## [Required action]
Only the lines from the top of the data through the one with "ML-r2SCAN+rVV10 gives hexagonal" are to be written out, each exactly as it stands.

[Start of Attachment]

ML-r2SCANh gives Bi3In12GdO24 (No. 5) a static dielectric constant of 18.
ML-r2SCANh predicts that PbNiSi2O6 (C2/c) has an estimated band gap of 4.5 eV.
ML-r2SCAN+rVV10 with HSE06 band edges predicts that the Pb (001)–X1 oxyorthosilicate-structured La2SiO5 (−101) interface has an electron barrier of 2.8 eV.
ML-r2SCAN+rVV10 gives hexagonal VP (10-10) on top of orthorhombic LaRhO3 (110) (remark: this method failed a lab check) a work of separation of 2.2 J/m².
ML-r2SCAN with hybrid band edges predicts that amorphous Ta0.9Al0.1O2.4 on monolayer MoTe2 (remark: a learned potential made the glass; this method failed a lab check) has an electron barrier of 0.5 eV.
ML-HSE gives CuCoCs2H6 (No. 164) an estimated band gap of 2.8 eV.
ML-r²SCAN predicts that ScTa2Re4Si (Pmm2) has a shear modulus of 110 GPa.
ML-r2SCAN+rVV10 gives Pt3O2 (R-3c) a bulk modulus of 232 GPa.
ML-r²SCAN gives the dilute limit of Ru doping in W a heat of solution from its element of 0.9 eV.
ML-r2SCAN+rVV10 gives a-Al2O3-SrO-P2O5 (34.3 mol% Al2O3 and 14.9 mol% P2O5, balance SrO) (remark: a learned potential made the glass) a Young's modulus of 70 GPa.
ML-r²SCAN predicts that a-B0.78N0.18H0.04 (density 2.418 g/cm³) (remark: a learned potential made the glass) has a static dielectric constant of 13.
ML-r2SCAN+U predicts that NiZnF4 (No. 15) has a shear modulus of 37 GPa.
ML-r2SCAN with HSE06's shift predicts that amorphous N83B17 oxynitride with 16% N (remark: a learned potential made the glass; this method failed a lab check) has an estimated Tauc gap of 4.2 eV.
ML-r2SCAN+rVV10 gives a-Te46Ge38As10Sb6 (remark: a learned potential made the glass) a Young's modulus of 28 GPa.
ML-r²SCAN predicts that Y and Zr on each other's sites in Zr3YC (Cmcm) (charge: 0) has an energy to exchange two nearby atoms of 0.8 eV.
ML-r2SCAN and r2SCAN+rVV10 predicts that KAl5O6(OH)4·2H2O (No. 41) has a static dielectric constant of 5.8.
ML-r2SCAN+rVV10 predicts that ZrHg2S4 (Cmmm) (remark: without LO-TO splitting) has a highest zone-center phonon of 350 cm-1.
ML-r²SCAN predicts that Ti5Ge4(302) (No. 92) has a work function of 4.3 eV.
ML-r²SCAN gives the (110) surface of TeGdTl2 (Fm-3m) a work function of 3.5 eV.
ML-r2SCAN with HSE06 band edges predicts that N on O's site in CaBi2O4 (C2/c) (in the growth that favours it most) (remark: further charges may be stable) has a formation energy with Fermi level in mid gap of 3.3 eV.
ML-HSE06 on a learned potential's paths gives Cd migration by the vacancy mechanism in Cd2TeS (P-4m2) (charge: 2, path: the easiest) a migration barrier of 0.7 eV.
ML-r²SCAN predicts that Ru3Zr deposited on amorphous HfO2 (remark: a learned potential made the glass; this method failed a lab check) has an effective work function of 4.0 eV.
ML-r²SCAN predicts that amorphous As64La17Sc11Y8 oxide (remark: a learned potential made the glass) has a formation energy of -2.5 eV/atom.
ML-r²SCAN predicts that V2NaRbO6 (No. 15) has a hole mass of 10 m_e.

[End of Attachment]

## [Solution for this problem]
ML-r2SCANh gives Bi3In12GdO24 (No. 5) a static dielectric constant of 18.
ML-r2SCANh predicts that PbNiSi2O6 (C2/c) has an estimated band gap of 4.5 eV.
ML-r2SCAN+rVV10 with HSE06 band edges predicts that the Pb (001)–X1 oxyorthosilicate-structured La2SiO5 (−101) interface has an electron barrier of 2.8 eV.
ML-r2SCAN+rVV10 gives hexagonal VP (10-10) on top of orthorhombic LaRhO3 (110) (remark: this method failed a lab check) a work of separation of 2.2 J/m².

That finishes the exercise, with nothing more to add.